• WHAT THE TASK REQUIRES: Copy out exactly the lines below that run from the one holding "Calculations on a (100) film of Fr2SnI4" to the one holding "With HISS, we", keeping both of those lines and no others.

• EXERCISE DATA:

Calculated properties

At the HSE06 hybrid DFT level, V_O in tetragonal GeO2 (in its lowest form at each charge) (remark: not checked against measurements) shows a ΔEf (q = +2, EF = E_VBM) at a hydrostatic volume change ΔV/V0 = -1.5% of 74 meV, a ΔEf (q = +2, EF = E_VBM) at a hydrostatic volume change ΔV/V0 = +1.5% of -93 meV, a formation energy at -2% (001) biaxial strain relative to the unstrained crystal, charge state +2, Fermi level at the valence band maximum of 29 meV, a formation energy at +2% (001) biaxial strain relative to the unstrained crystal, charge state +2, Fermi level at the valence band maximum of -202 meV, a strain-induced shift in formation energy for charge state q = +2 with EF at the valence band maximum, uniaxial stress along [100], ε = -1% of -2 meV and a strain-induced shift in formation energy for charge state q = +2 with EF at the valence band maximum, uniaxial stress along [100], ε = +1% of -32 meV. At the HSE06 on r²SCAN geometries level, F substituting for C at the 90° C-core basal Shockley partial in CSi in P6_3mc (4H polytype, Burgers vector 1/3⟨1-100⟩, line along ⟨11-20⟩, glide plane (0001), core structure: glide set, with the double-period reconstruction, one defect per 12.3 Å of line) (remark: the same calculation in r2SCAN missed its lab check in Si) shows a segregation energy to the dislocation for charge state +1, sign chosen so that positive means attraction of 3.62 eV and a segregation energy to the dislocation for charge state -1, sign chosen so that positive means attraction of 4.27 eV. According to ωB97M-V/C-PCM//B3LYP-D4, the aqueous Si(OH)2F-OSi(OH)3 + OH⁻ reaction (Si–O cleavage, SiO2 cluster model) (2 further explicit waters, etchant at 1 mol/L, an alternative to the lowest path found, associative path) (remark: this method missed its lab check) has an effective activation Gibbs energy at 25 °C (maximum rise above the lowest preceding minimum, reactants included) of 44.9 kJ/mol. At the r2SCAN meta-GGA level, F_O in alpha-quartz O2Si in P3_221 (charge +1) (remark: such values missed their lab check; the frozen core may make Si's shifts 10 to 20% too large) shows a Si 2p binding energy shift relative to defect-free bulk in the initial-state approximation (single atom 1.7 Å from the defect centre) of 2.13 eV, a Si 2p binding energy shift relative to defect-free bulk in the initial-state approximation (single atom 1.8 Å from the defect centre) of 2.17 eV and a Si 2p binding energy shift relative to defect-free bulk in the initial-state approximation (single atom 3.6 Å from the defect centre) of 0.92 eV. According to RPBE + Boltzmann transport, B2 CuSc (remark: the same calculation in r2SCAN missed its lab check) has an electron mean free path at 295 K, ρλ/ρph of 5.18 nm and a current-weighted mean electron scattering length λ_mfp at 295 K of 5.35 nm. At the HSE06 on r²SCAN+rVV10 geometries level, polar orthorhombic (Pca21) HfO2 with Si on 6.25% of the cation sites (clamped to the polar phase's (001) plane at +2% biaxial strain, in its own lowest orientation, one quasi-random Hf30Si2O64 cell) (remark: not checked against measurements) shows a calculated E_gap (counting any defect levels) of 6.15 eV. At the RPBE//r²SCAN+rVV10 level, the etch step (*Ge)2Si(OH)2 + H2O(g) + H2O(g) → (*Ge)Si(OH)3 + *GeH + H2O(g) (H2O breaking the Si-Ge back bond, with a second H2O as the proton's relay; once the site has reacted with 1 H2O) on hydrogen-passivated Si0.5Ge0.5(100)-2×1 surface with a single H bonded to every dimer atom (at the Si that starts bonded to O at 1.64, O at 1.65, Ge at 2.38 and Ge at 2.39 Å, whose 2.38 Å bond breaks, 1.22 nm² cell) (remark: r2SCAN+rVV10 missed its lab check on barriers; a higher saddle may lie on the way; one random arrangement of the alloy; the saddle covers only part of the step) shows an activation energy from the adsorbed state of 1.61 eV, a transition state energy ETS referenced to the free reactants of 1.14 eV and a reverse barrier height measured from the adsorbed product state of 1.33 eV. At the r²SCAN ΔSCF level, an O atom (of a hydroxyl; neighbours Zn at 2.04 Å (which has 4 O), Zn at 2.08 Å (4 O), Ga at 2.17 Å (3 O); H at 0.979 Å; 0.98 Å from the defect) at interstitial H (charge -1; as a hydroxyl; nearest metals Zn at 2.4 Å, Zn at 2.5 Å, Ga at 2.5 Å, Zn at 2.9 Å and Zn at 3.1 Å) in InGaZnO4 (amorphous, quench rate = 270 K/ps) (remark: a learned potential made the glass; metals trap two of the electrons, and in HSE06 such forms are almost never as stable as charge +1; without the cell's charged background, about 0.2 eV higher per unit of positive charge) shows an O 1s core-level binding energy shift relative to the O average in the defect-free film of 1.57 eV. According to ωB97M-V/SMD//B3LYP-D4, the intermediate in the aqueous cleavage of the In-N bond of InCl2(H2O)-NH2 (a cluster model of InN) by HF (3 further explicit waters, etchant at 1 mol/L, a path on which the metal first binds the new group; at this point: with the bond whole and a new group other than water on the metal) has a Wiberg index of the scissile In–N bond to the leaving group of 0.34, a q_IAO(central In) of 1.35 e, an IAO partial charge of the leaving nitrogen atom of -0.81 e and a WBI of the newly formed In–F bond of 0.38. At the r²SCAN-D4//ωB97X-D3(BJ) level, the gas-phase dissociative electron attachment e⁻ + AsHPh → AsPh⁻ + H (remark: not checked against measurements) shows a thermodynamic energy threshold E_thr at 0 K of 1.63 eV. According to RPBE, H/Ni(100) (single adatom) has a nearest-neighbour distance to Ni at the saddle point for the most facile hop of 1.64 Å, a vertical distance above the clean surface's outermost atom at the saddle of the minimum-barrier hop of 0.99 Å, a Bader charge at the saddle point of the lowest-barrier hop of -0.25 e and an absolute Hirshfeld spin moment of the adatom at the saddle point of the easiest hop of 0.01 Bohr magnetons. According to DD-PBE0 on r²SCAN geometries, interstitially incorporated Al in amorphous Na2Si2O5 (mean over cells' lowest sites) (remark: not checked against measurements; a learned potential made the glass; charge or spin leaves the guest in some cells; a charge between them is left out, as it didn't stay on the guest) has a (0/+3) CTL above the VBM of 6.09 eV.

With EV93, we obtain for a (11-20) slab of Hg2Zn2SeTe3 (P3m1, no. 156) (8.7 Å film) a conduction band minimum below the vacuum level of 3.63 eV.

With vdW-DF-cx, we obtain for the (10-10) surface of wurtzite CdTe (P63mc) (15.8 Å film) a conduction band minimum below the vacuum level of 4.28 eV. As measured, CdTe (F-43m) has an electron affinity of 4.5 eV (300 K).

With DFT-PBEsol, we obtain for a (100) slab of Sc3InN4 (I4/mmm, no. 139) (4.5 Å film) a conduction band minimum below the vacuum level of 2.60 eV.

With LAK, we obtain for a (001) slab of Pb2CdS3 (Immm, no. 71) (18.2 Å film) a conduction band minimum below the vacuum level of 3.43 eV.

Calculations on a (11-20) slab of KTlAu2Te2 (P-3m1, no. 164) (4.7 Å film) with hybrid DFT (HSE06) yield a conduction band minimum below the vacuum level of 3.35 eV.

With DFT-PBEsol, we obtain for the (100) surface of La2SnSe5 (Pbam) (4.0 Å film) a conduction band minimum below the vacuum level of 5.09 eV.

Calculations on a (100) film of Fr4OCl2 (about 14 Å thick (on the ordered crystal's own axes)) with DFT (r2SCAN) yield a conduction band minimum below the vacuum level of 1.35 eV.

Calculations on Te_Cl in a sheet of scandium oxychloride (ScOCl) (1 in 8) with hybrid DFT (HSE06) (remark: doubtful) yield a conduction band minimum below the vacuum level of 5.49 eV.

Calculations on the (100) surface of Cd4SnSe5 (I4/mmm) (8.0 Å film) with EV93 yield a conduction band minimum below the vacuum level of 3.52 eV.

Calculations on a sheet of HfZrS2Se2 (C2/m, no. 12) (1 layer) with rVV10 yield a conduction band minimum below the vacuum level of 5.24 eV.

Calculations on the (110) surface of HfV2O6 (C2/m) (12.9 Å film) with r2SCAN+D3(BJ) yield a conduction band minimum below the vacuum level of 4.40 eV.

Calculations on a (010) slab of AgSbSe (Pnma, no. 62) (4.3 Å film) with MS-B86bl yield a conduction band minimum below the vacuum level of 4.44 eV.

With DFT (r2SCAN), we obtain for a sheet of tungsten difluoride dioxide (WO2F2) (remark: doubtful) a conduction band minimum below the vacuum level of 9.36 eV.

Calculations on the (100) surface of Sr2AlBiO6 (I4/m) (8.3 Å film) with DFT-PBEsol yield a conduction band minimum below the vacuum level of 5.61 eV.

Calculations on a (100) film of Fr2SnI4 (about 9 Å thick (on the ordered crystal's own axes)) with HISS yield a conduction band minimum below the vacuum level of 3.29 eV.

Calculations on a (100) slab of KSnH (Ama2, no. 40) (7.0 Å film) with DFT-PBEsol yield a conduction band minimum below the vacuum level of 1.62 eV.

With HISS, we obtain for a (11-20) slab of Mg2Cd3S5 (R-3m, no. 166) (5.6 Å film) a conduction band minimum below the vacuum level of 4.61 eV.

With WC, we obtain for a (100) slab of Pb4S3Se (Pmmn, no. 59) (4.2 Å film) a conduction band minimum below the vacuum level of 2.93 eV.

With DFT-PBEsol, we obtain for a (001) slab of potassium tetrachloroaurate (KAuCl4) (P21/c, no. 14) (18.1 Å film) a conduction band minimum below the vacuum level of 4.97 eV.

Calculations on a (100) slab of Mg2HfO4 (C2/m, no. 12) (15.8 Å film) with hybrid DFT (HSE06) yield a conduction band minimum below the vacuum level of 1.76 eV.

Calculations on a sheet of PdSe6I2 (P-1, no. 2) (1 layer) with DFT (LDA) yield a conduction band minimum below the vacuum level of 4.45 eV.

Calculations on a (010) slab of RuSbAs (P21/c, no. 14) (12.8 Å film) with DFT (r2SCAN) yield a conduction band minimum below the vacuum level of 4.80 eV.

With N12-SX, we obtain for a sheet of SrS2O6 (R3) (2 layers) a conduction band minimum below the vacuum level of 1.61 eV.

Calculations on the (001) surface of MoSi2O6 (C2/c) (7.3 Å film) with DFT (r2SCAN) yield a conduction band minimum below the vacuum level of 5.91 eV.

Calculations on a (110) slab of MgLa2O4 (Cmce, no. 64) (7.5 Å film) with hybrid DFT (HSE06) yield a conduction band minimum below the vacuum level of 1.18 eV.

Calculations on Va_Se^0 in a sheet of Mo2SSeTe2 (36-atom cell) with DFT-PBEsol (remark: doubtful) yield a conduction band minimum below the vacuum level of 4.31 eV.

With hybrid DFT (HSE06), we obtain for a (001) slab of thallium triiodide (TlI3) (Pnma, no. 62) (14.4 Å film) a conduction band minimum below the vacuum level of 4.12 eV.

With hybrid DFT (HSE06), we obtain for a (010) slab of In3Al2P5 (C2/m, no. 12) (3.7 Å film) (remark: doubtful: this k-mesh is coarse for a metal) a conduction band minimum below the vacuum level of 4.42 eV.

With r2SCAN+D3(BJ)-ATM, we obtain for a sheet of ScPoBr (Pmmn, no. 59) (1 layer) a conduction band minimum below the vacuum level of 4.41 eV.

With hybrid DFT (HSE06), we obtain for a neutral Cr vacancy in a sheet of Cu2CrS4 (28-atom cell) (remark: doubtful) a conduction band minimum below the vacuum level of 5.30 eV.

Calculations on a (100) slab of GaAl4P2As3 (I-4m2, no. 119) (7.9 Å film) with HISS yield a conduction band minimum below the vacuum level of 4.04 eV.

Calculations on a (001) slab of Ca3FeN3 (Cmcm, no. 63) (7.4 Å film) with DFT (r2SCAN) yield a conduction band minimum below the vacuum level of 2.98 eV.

• FINISHED TASK:
Calculations on a (100) film of Fr2SnI4 (about 9 Å thick (on the ordered crystal's own axes)) with HISS yield a conduction band minimum below the vacuum level of 3.29 eV.

Calculations on a (100) slab of KSnH (Ama2, no. 40) (7.0 Å film) with DFT-PBEsol yield a conduction band minimum below the vacuum level of 1.62 eV.

With HISS, we obtain for a (11-20) slab of Mg2Cd3S5 (R-3m, no. 166) (5.6 Å film) a conduction band minimum below the vacuum level of 4.61 eV.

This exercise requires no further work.